▶ **TASK PROMPT**
Beneath this task are records; print exactly the stretch of them from the line with "PrP2SbO8 4.84 1.9 373" through the line with "Co-Ni-Ir compound Co2Ni2Ir5", both ends included.

▶ **DATA EXTRACTS**
ML estimates.

[ML-r²SCAN with hybrid band edges] film of amorphous Nd0.8Ba0.2O0.85N0.37 on GaN (remark: a learned potential made the glass; this method failed a lab check; 4f levels left out): conduction-edge offset (insulator minus the semiconductor) = 0.34 eV
[ML-r2SCAN] C12H8N2O7S (space group Cc, No. 9), neutral O vacancy, O-rich: formation energy = 1.30 eV
[ML-r²SCAN+rVV10] rubidium zinc phosphate (RbZnPO4) (space group P2_1, No. 4): isotopically pure average lattice thermal conductivity at 300 K (r2SCAN, BTE) = 0.96 W m-1 K-1
[ML-r2SCAN] Cr1 Mn1 Nb1 Ta1 (001) surface (space group P4mm, No. 99): surface energy = 2.95 J/m^2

Estimates, from a fitted model

Columns: ML-estimated band gap [eV]; ML-estimated thermal conductivity [W/(m K)]; ML-estimated characteristic Debye temperature [K]
CsYCd0.8Hg0.2Se3 2.45 0.67 169
P0.06As1.94Se3 1.92 1.2 177
PrP2SbO8 4.84 1.9 373
YbCd3P3 1.04 2.7 256
Ba0.05Sr1.95ZnWO6 3.65 2.5 366
Ca3Co3Br2O12 2.56 1.8 370
Bi0.73Sb1.27O3 2.94 1.5 249
Al4As4HgS 1.92 3.2 304
CaCuClO 3.37 2.6 287
Te0.25W0.75O2 1.52 4.5 285
SbTeOs0.3Sn0.7 0.24 1.0 202
Cs2Zn(TiS3)2 1.71 0.75 220
RbScTe2 1.70 1.5 195
LiMg2AlSe4 4.00 3.0 269
Ca0.9Sr0.1F2 11.07 5.2 483
Ni(GeP)3 0.74 4.9 427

| Formula | Symmetry | Theory | Least unscreened plasma energy over polarisations [eV] |
|---|---|---|---|
| Ba<sub>3</sub>Ge<sub>2</sub> | Pma2 | ML-r²SCAN | 0.60 |
| Sc<sub>4</sub>SiC<sub>3</sub> | P6<sub>3</sub>/mmc | ML-r²SCAN | 0.67 |
| Fe<sub>2</sub>AlGe | P4/mmm | ML-r²SCAN | 3.99 |
| Ti4Ir3Pd | P2 | ML-r²SCAN | 2.64 |
| BaInSn | P3m1 | ML-r²SCAN | 2.90 |
| PtGe<sub>3</sub>Bi | P4<sub>2</sub>/mnm | ML-r²SCAN+rVV10 | 4.05 |
| Cu6Pd6Ho | Immm | ML-r²SCAN | 4.08 |
| Ca<sub>2</sub>NiPtIn<sub>4</sub> | Amm2 | ML-r²SCAN | 3.98 |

The ML-estimated total thermal conductivity of Ag3SnGe7 equals 5.9 W/mK.
The ML-estimated total thermal conductivity of Hf0.45Nb0.55B equals 107 W/mK.
The ML-estimated total thermal conductivity of CsGd(WO4)2 equals 4.06 W/mK.
The ML-estimated total thermal conductivity of Ca4NdLu3O10 equals 2.56 W/mK.
The ML-estimated total thermal conductivity of BS14 equals 1.00 W/mK.
The ML-estimated total thermal conductivity of K0.84Rb0.16InSe2 equals 1.46 W/mK.
The ML-estimated total thermal conductivity of BiTiCrS6 (space group P1) equals 1.83 W/mK.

Crystal & Symmetry & Theory & Absorption cross section per unit volume of a small sphere in water from 700 to 1350 nm [μm²/μm³] \\
\hline
calcium samarium hafnium nitride (CaSmHf3N5) & R3m, #160 & ML-r²SCAN & 13 \\
Zr-Ru-Zn compound Zr6RuZn5 & Cmmm, #65 & ML-r²SCAN & 3.8 \\
Y-Rh-Zn-Sn compound Y2Rh3ZnSn4 & P-4m2, #115 & ML-r²SCAN & 7.4 \\
DyNiInAu & F-43m & ML-r²SCAN & 4.6 \\
Sc-Pd compound Sc3Pd & P6_3/mmc, #194 & ML-r²SCAN & 6.2 \\
Co-Ni-Ir compound Co2Ni2Ir5 & C2/m, #12 & ML-r²SCAN & 2.1 \\
Zr-Ni-Sn compound Zr3NiSn3 & C2/m, #12 & ML-r²SCAN & 5.8 \\
Rh-Cu-Al compound Rh2CuAl4 & P4/mmm, #123 & ML-r²SCAN & 2.4 \\
La-Pt-Ni compound LaPtNi & P6_3/mmc, #194 & ML-r²SCAN & 4.5 \\
Sr2MgAl6 & P-3m1 & ML-r²SCAN & 4.4 \\
Ti11NiN8 & I4/mmm & ML-r²SCAN & 4.7 \\
Cr-Rh-In compound CrRh6In5 & Cmmm, #65 & ML-r²SCAN & 4.8 \\
scandium hafnium phosphide (ScHf5P6) & P3m1, #156 & ML-r²SCAN & 6.9 \\
SiBNiGa & F-43m & ML-r²SCAN & 5.1 \\
magnesium palladium nitride (MgPdN2) & P4/nmm, #129 & ML-r²SCAN & 9 \\
Rh2PoSb & Pmc21 & ML-r²SCAN & 4.7 \\
Li-Sr-Bi compound Li4Sr3Bi4 & Immm, #71 & ML-r2SCAN+rVV10 & 2.1 \\
Bi-Os compound BiOs & Pm-3m, #221 & ML-r²SCAN & 4.3 \\
titanium beryllium phosphide (Ti3BeP2) & Pnma, #62 & ML-r²SCAN & 5.1 \\
In-Sn-Bi compound In4Sn7Bi4 & I4/mmm, #139 & ML-r2SCAN+rVV10 & 1.5 \\
Ag2CaTeS4 & Imma, #74 & ML-r²SCAN & 2.6 \\
InCr4C2As & P-6m2, #187 & ML-r²SCAN & 4.2 \\
Zn-In-Al compound Zn2InAl2 & R3, #146 & ML-r²SCAN & 1.0 \\
Ti6IrC4 & I23 & ML-r²SCAN & 5.2 \\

▶ **COMPLETED TASK**
PrP2SbO8 4.84 1.9 373
YbCd3P3 1.04 2.7 256
Ba0.05Sr1.95ZnWO6 3.65 2.5 366
Ca3Co3Br2O12 2.56 1.8 370
Bi0.73Sb1.27O3 2.94 1.5 249
Al4As4HgS 1.92 3.2 304
CaCuClO 3.37 2.6 287
Te0.25W0.75O2 1.52 4.5 285
SbTeOs0.3Sn0.7 0.24 1.0 202
Cs2Zn(TiS3)2 1.71 0.75 220
RbScTe2 1.70 1.5 195
LiMg2AlSe4 4.00 3.0 269
Ca0.9Sr0.1F2 11.07 5.2 483
Ni(GeP)3 0.74 4.9 427

| Formula | Symmetry | Theory | Least unscreened plasma energy over polarisations [eV] |
|---|---|---|---|
| Ba<sub>3</sub>Ge<sub>2</sub> | Pma2 | ML-r²SCAN | 0.60 |
| Sc<sub>4</sub>SiC<sub>3</sub> | P6<sub>3</sub>/mmc | ML-r²SCAN | 0.67 |
| Fe<sub>2</sub>AlGe | P4/mmm | ML-r²SCAN | 3.99 |
| Ti4Ir3Pd | P2 | ML-r²SCAN | 2.64 |
| BaInSn | P3m1 | ML-r²SCAN | 2.90 |
| PtGe<sub>3</sub>Bi | P4<sub>2</sub>/mnm | ML-r²SCAN+rVV10 | 4.05 |
| Cu6Pd6Ho | Immm | ML-r²SCAN | 4.08 |
| Ca<sub>2</sub>NiPtIn<sub>4</sub> | Amm2 | ML-r²SCAN | 3.98 |

The ML-estimated total thermal conductivity of Ag3SnGe7 equals 5.9 W/mK.
The ML-estimated total thermal conductivity of Hf0.45Nb0.55B equals 107 W/mK.
The ML-estimated total thermal conductivity of CsGd(WO4)2 equals 4.06 W/mK.
The ML-estimated total thermal conductivity of Ca4NdLu3O10 equals 2.56 W/mK.
The ML-estimated total thermal conductivity of BS14 equals 1.00 W/mK.
The ML-estimated total thermal conductivity of K0.84Rb0.16InSe2 equals 1.46 W/mK.
The ML-estimated total thermal conductivity of BiTiCrS6 (space group P1) equals 1.83 W/mK.

Crystal & Symmetry & Theory & Absorption cross section per unit volume of a small sphere in water from 700 to 1350 nm [μm²/μm³] \\
\hline
calcium samarium hafnium nitride (CaSmHf3N5) & R3m, #160 & ML-r²SCAN & 13 \\
Zr-Ru-Zn compound Zr6RuZn5 & Cmmm, #65 & ML-r²SCAN & 3.8 \\
Y-Rh-Zn-Sn compound Y2Rh3ZnSn4 & P-4m2, #115 & ML-r²SCAN & 7.4 \\
DyNiInAu & F-43m & ML-r²SCAN & 4.6 \\
Sc-Pd compound Sc3Pd & P6_3/mmc, #194 & ML-r²SCAN & 6.2 \\
Co-Ni-Ir compound Co2Ni2Ir5 & C2/m, #12 & ML-r²SCAN & 2.1 \\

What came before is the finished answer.